- [What needs to be done]:
Establish how many lines below contain the string "axis". Respond with that number alone.

- [Data to process]:
[r2SCAN meta-GGA] LiAg2InCl6 (#146): mean Bader charge on lithium atoms = 0.92 e, mean Bader charge on silver atoms = 0.63 e, mean Bader charge on indium atoms = 1.75 e, mean Bader charge on chlorine atoms = -0.66 e
[r²SCAN+rVV10] 1T-hafnium(IV) telluride (#164): (ρλ)_max (worst transport axis) = 464 ×10⁻¹⁶ Ω m²
[r2SCAN meta-GGA] InTiS2 (#166): R at λ = 450 nm = 45 %, R at λ = 550 nm = 54 %, R at λ = 633 nm = 55 %, R at λ = 650 nm = 55 %
[r2SCAN meta-GGA] HgCrNpO6 (#15): electron effective mass along b = 1.6 m₀, electron effective mass at 29° from the a axis = 2.3 m₀, effective electron mass m*_e (∥ [101]) = 12 m₀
Calculated properties

Formula & Functional & Remark & Thermochemical reaction threshold ΔE(0 K) [eV] \\
\hline
gas-phase reaction e + TeBr → Br⁺ + Te + 2e & r²SCAN-D4//ωB97X-D3(BJ) & not checked against measurements & 14.15 \\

- [Exercise solution]:
2